A line below contains "19.1 10⁻¹⁶ Ω m² |", and a later one contains "9.8 10⁻¹⁶ Ω m² |". Repeat both, with every line between them, exactly.

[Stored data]
━━━━━━━━━━

Simulation summary

| compound | symmetry | functional | result |
|---|---|---|---|
| monoclinic Cr3 Ir7 | #12 | r2SCAN meta-GGA | degree of current spin polarization (negative when minority-spin dominated) 0.00 %; lowest Drude plasma frequency in any crystal direction 2.86 eV; maximum plasma frequency over all directions 4.50 eV; bulk resistivity times mean free path, ρ0λ 12.9 10⁻¹⁶ Ω m²; ρ0λ along the optimal transport axis 9.8 10⁻¹⁶ Ω m²; resistivity scaling figure of merit ρ0 × λ (worst axis) 23.3 10⁻¹⁶ Ω m² |
| tetragonal Co4 Ga3 V1 | #139 | r2SCAN meta-GGA | degree of current spin polarization (negative when minority-spin dominated) 0.00 %; lowest Drude plasma frequency in any crystal direction 1.21 eV; maximum plasma frequency over all directions 4.21 eV; bulk resistivity times mean free path, ρ0λ 15.4 10⁻¹⁶ Ω m²; ρ0λ along the optimal transport axis 11.0 10⁻¹⁶ Ω m²; resistivity scaling figure of merit ρ0 × λ (worst axis) 80.9 10⁻¹⁶ Ω m² |
| YNi5Al7 | Imm2 | r2SCAN meta-GGA | degree of current spin polarization (negative when minority-spin dominated) 0.00 %; lowest Drude plasma frequency in any crystal direction 2.09 eV; maximum plasma frequency over all directions 3.51 eV; bulk resistivity times mean free path, ρ0λ 27.2 10⁻¹⁶ Ω m²; ρ0λ along the optimal transport axis 17.6 10⁻¹⁶ Ω m²; resistivity scaling figure of merit ρ0 × λ (worst axis) 37.9 10⁻¹⁶ Ω m² |
| orthorhombic Co5 Ge1 Mn6 | #65 | r2SCAN meta-GGA | degree of current spin polarization (negative when minority-spin dominated) 75 %; lowest Drude plasma frequency in any crystal direction 3.03 eV; maximum plasma frequency over all directions 3.18 eV; bulk resistivity times mean free path, ρ0λ 17.5 10⁻¹⁶ Ω m²; ρ0λ along the optimal transport axis 16.1 10⁻¹⁶ Ω m²; resistivity scaling figure of merit ρ0 × λ (worst axis) 20.6 10⁻¹⁶ Ω m² |
| CrCuAl | P4/nmm | r2SCAN meta-GGA | degree of current spin polarization (negative when minority-spin dominated) 0.00 %; lowest Drude plasma frequency in any crystal direction 2.05 eV; maximum plasma frequency over all directions 2.13 eV; bulk resistivity times mean free path, ρ0λ 24.8 10⁻¹⁶ Ω m²; ρ0λ along the optimal transport axis 21.1 10⁻¹⁶ Ω m²; resistivity scaling figure of merit ρ0 × λ (worst axis) 27.1 10⁻¹⁶ Ω m² |
| SrRhBi | Pnma | r2SCAN meta-GGA | degree of current spin polarization (negative when minority-spin dominated) 0.00 %; lowest Drude plasma frequency in any crystal direction 2.70 eV; maximum plasma frequency over all directions 3.63 eV; bulk resistivity times mean free path, ρ0λ 20.9 10⁻¹⁶ Ω m²; ρ0λ along the optimal transport axis 16.6 10⁻¹⁶ Ω m²; resistivity scaling figure of merit ρ0 × λ (worst axis) 27.0 10⁻¹⁶ Ω m² |
| orthorhombic Al6 Cu6 Mg1 | #71 | r2SCAN meta-GGA | degree of current spin polarization (negative when minority-spin dominated) 0.00 %; lowest Drude plasma frequency in any crystal direction 4.96 eV; maximum plasma frequency over all directions 5.67 eV; bulk resistivity times mean free path, ρ0λ 13.6 10⁻¹⁶ Ω m²; ρ0λ along the optimal transport axis 12.3 10⁻¹⁶ Ω m²; resistivity scaling figure of merit ρ0 × λ (worst axis) 14.8 10⁻¹⁶ Ω m² |
| tetragonal Al5 Co1 Fe4 | #123 | r2SCAN meta-GGA | degree of current spin polarization (negative when minority-spin dominated) 0.00 %; lowest Drude plasma frequency in any crystal direction 2.64 eV; maximum plasma frequency over all directions 2.85 eV; bulk resistivity times mean free path, ρ0λ 27.8 10⁻¹⁶ Ω m²; ρ0λ along the optimal transport axis 23.9 10⁻¹⁶ Ω m²; resistivity scaling figure of merit ρ0 × λ (worst axis) 40.9 10⁻¹⁶ Ω m² |
| tetragonal Al8 Mn4 Sc1 | #139 | r2SCAN meta-GGA | degree of current spin polarization (negative when minority-spin dominated) 0.00 %; lowest Drude plasma frequency in any crystal direction 2.29 eV; maximum plasma frequency over all directions 3.27 eV; bulk resistivity times mean free path, ρ0λ 27.6 10⁻¹⁶ Ω m²; ρ0λ along the optimal transport axis 17.9 10⁻¹⁶ Ω m²; resistivity scaling figure of merit ρ0 × λ (worst axis) 37.8 10⁻¹⁶ Ω m² |
| Rh5Ga2Al | Pbam | r2SCAN meta-GGA | degree of current spin polarization (negative when minority-spin dominated) 0.00 %; lowest Drude plasma frequency in any crystal direction 2.08 eV; maximum plasma frequency over all directions 3.31 eV; bulk resistivity times mean free path, ρ0λ 18.2 10⁻¹⁶ Ω m²; ρ0λ along the optimal transport axis 13.5 10⁻¹⁶ Ω m²; resistivity scaling figure of merit ρ0 × λ (worst axis) 28.8 10⁻¹⁶ Ω m² |
| monoclinic Al3 Ta2 | #12 | r2SCAN meta-GGA | degree of current spin polarization (negative when minority-spin dominated) 0.00 %; lowest Drude plasma frequency in any crystal direction 3.06 eV; maximum plasma frequency over all directions 4.57 eV; bulk resistivity times mean free path, ρ0λ 16.4 10⁻¹⁶ Ω m²; ρ0λ along the optimal transport axis 13.4 10⁻¹⁶ Ω m²; resistivity scaling figure of merit ρ0 × λ (worst axis) 24.6 10⁻¹⁶ Ω m² |
| rhombohedral In1 Rh3 Sc2 | #166 | r2SCAN meta-GGA | degree of current spin polarization (negative when minority-spin dominated) 0.00 %; lowest Drude plasma frequency in any crystal direction 3.17 eV; maximum plasma frequency over all directions 5.11 eV; bulk resistivity times mean free path, ρ0λ 13.2 10⁻¹⁶ Ω m²; ρ0λ along the optimal transport axis 8.7 10⁻¹⁶ Ω m²; resistivity scaling figure of merit ρ0 × λ (worst axis) 17.8 10⁻¹⁶ Ω m² |
| trigonal N3 Ti1 Zr2 | #164 | r2SCAN meta-GGA | degree of current spin polarization (negative when minority-spin dominated) 0.00 % |
| monoclinic Ir5 Mn1 | #10 | r2SCAN meta-GGA | degree of current spin polarization (negative when minority-spin dominated) 0.00 %; lowest Drude plasma frequency in any crystal direction 3.66 eV; maximum plasma frequency over all directions 6.50 eV; bulk resistivity times mean free path, ρ0λ 8.4 10⁻¹⁶ Ω m²; ρ0λ along the optimal transport axis 6.4 10⁻¹⁶ Ω m²; resistivity scaling figure of merit ρ0 × λ (worst axis) 15.6 10⁻¹⁶ Ω m² |
| tetragonal Al2 Ni1 Rh1 | #123 | r2SCAN meta-GGA | degree of current spin polarization (negative when minority-spin dominated) 0.00 %; lowest Drude plasma frequency in any crystal direction 5.02 eV; maximum plasma frequency over all directions 5.50 eV; bulk resistivity times mean free path, ρ0λ 11.1 10⁻¹⁶ Ω m²; ρ0λ along the optimal transport axis 10.2 10⁻¹⁶ Ω m²; resistivity scaling figure of merit ρ0 × λ (worst axis) 11.7 10⁻¹⁶ Ω m² |
| Cu2HfSn | P63/mmc | r2SCAN meta-GGA | degree of current spin polarization (negative when minority-spin dominated) 0.00 %; lowest Drude plasma frequency in any crystal direction 2.91 eV; maximum plasma frequency over all directions 3.02 eV; bulk resistivity times mean free path, ρ0λ 31.5 10⁻¹⁶ Ω m²; ρ0λ along the optimal transport axis 30.9 10⁻¹⁶ Ω m²; resistivity scaling figure of merit ρ0 × λ (worst axis) 31.8 10⁻¹⁶ Ω m² |
| ZrIrSi | Pnma | r2SCAN meta-GGA | degree of current spin polarization (negative when minority-spin dominated) 0.00 %; lowest Drude plasma frequency in any crystal direction 2.38 eV; maximum plasma frequency over all directions 3.32 eV; bulk resistivity times mean free path, ρ0λ 18.8 10⁻¹⁶ Ω m²; ρ0λ along the optimal transport axis 15.3 10⁻¹⁶ Ω m²; resistivity scaling figure of merit ρ0 × λ (worst axis) 26.6 10⁻¹⁶ Ω m² |
| orthorhombic Al1 Fe1 Nb1 | #38 | r2SCAN meta-GGA | degree of current spin polarization (negative when minority-spin dominated) 23 %; lowest Drude plasma frequency in any crystal direction 1.94 eV; maximum plasma frequency over all directions 2.18 eV; bulk resistivity times mean free path, ρ0λ 26.2 10⁻¹⁶ Ω m²; ρ0λ along the optimal transport axis 23.5 10⁻¹⁶ Ω m²; resistivity scaling figure of merit ρ0 × λ (worst axis) 27.8 10⁻¹⁶ Ω m² |
| orthorhombic Ge1 Ni1 Pr1 | #62 | r2SCAN meta-GGA | degree of current spin polarization (negative when minority-spin dominated) 0.00 %; lowest Drude plasma frequency in any crystal direction 2.50 eV; maximum plasma frequency over all directions 3.21 eV; bulk resistivity times mean free path, ρ0λ 17.3 10⁻¹⁶ Ω m²; ρ0λ along the optimal transport axis 12.4 10⁻¹⁶ Ω m²; resistivity scaling figure of merit ρ0 × λ (worst axis) 22.3 10⁻¹⁶ Ω m² |
| hexagonal Al3 Eu1 Pd2 | #191 | r2SCAN meta-GGA | degree of current spin polarization (negative when minority-spin dominated) -32 %; lowest Drude plasma frequency in any crystal direction 3.42 eV; maximum plasma frequency over all directions 4.55 eV; bulk resistivity times mean free path, ρ0λ 16.1 10⁻¹⁶ Ω m²; ρ0λ along the optimal transport axis 12.2 10⁻¹⁶ Ω m²; resistivity scaling figure of merit ρ0 × λ (worst axis) 19.0 10⁻¹⁶ Ω m² |
| YCu2 | Imma | r2SCAN meta-GGA | degree of current spin polarization (negative when minority-spin dominated) 0.00 %; lowest Drude plasma frequency in any crystal direction 3.51 eV; maximum plasma frequency over all directions 5.19 eV; bulk resistivity times mean free path, ρ0λ 14.1 10⁻¹⁶ Ω m²; ρ0λ along the optimal transport axis 10.4 10⁻¹⁶ Ω m²; resistivity scaling figure of merit ρ0 × λ (worst axis) 19.1 10⁻¹⁶ Ω m² |
| C15 ZrCo2 | - | r2SCAN meta-GGA | degree of current spin polarization (negative when minority-spin dominated) 50 %; lowest Drude plasma frequency in any crystal direction 3.21 eV; maximum plasma frequency over all directions 3.21 eV; bulk resistivity times mean free path, ρ0λ 15.6 10⁻¹⁶ Ω m²; ρ0λ along the optimal transport axis 15.6 10⁻¹⁶ Ω m²; resistivity scaling figure of merit ρ0 × λ (worst axis) 15.6 10⁻¹⁶ Ω m² |
| Co2Ni7 | P-31m | r2SCAN meta-GGA | degree of current spin polarization (negative when minority-spin dominated) 70 %; lowest Drude plasma frequency in any crystal direction 6.00 eV; maximum plasma frequency over all directions 6.48 eV; bulk resistivity times mean free path, ρ0λ 7.5 10⁻¹⁶ Ω m²; ρ0λ along the optimal transport axis 6.8 10⁻¹⁶ Ω m²; resistivity scaling figure of merit ρ0 × λ (worst axis) 9.8 10⁻¹⁶ Ω m² |
| B2 YCu | - | r2SCAN meta-GGA | degree of current spin polarization (negative when minority-spin dominated) 0.00 %; lowest Drude plasma frequency in any crystal direction 5.36 eV; maximum plasma frequency over all directions 5.36 eV; bulk resistivity times mean free path, ρ0λ 11.3 10⁻¹⁶ Ω m²; ρ0λ along the optimal transport axis 11.3 10⁻¹⁶ Ω m²; resistivity scaling figure of merit ρ0 × λ (worst axis) 11.3 10⁻¹⁶ Ω m² |
| YSc3Ni4 | P21/m | r2SCAN meta-GGA | degree of current spin polarization (negative when minority-spin dominated) 0.00 %; lowest Drude plasma frequency in any crystal direction 2.16 eV; maximum plasma frequency over all directions 3.47 eV; bulk resistivity times mean free path, ρ0λ 16.5 10⁻¹⁶ Ω m²; ρ0λ along the optimal transport axis 12.9 10⁻¹⁶ Ω m²; resistivity scaling figure of merit ρ0 × λ (worst axis) 30.4 10⁻¹⁶ Ω m² |
| hexagonal Al6 Fe1 Ga2 | #189 | r2SCAN meta-GGA | degree of current spin polarization (negative when minority-spin dominated) 0.00 %; lowest Drude plasma frequency in any crystal direction 2.91 eV; maximum plasma frequency over all directions 7.32 eV; bulk resistivity times mean free path, ρ0λ 17.4 10⁻¹⁶ Ω m²; ρ0λ along the optimal transport axis 8.1 10⁻¹⁶ Ω m²; resistivity scaling figure of merit ρ0 × λ (worst axis) 41.3 10⁻¹⁶ Ω m² |
| tetragonal Al9 Cu2 Sr1 | #141 | r2SCAN meta-GGA | degree of current spin polarization (negative when minority-spin dominated) 0.00 %; lowest Drude plasma frequency in any crystal direction 3.75 eV; maximum plasma frequency over all directions 5.51 eV; bulk resistivity times mean free path, ρ0λ 16.3 10⁻¹⁶ Ω m²; ρ0λ along the optimal transport axis 11.0 10⁻¹⁶ Ω m²; resistivity scaling figure of merit ρ0 × λ (worst axis) 21.5 10⁻¹⁶ Ω m² |
| rhombohedral Ir3 Lu2 Si1 | #166 | r2SCAN meta-GGA | degree of current spin polarization (negative when minority-spin dominated) 0.00 %; lowest Drude plasma frequency in any crystal direction 3.56 eV; maximum plasma frequency over all directions 5.45 eV; bulk resistivity times mean free path, ρ0λ 13.0 10⁻¹⁶ Ω m²; ρ0λ along the optimal transport axis 8.5 10⁻¹⁶ Ω m²; resistivity scaling figure of merit ρ0 × λ (worst axis) 17.8 10⁻¹⁶ Ω m² |
| tetragonal Al4 Co1 Gd2 Ge2 | #139 | r2SCAN meta-GGA | degree of current spin polarization (negative when minority-spin dominated) 0.00 %; lowest Drude plasma frequency in any crystal direction 1.37 eV; maximum plasma frequency over all directions 3.12 eV; bulk resistivity times mean free path, ρ0λ 34.9 10⁻¹⁶ Ω m²; ρ0λ along the optimal transport axis 25.3 10⁻¹⁶ Ω m²; resistivity scaling figure of merit ρ0 × λ (worst axis) 146.0 10⁻¹⁶ Ω m² |
| tetragonal Cr3 Ni12 Zn1 | #123 | r2SCAN meta-GGA | degree of current spin polarization (negative when minority-spin dominated) 15 %; lowest Drude plasma frequency in any crystal direction 2.60 eV; maximum plasma frequency over all directions 3.74 eV; bulk resistivity times mean free path, ρ0λ 11.1 10⁻¹⁶ Ω m²; ρ0λ along the optimal transport axis 9.5 10⁻¹⁶ Ω m²; resistivity scaling figure of merit ρ0 × λ (worst axis) 16.4 10⁻¹⁶ Ω m² |
| tetragonal Co5 Fe4 | #139 | r2SCAN meta-GGA | degree of current spin polarization (negative when minority-spin dominated) 74 %; lowest Drude plasma frequency in any crystal direction 6.37 eV; maximum plasma frequency over all directions 6.76 eV; bulk resistivity times mean free path, ρ0λ 9.0 10⁻¹⁶ Ω m²; ρ0λ along the optimal transport axis 7.3 10⁻¹⁶ Ω m²; resistivity scaling figure of merit ρ0 × λ (worst axis) 10.2 10⁻¹⁶ Ω m² |
| Zr2Co2Ga | Immm | r2SCAN meta-GGA | degree of current spin polarization (negative when minority-spin dominated) 30 %; lowest Drude plasma frequency in any crystal direction 2.94 eV; maximum plasma frequency over all directions 4.37 eV; bulk resistivity times mean free path, ρ0λ 13.6 10⁻¹⁶ Ω m²; ρ0λ along the optimal transport axis 10.9 10⁻¹⁶ Ω m²; resistivity scaling figure of merit ρ0 × λ (worst axis) 20.5 10⁻¹⁶ Ω m² |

━━━━━━━━━━

__RESPONSE AREA__:
| YCu2 | Imma | r2SCAN meta-GGA | degree of current spin polarization (negative when minority-spin dominated) 0.00 %; lowest Drude plasma frequency in any crystal direction 3.51 eV; maximum plasma frequency over all directions 5.19 eV; bulk resistivity times mean free path, ρ0λ 14.1 10⁻¹⁶ Ω m²; ρ0λ along the optimal transport axis 10.4 10⁻¹⁶ Ω m²; resistivity scaling figure of merit ρ0 × λ (worst axis) 19.1 10⁻¹⁶ Ω m² |
| C15 ZrCo2 | - | r2SCAN meta-GGA | degree of current spin polarization (negative when minority-spin dominated) 50 %; lowest Drude plasma frequency in any crystal direction 3.21 eV; maximum plasma frequency over all directions 3.21 eV; bulk resistivity times mean free path, ρ0λ 15.6 10⁻¹⁶ Ω m²; ρ0λ along the optimal transport axis 15.6 10⁻¹⁶ Ω m²; resistivity scaling figure of merit ρ0 × λ (worst axis) 15.6 10⁻¹⁶ Ω m² |
| Co2Ni7 | P-31m | r2SCAN meta-GGA | degree of current spin polarization (negative when minority-spin dominated) 70 %; lowest Drude plasma frequency in any crystal direction 6.00 eV; maximum plasma frequency over all directions 6.48 eV; bulk resistivity times mean free path, ρ0λ 7.5 10⁻¹⁶ Ω m²; ρ0λ along the optimal transport axis 6.8 10⁻¹⁶ Ω m²; resistivity scaling figure of merit ρ0 × λ (worst axis) 9.8 10⁻¹⁶ Ω m² |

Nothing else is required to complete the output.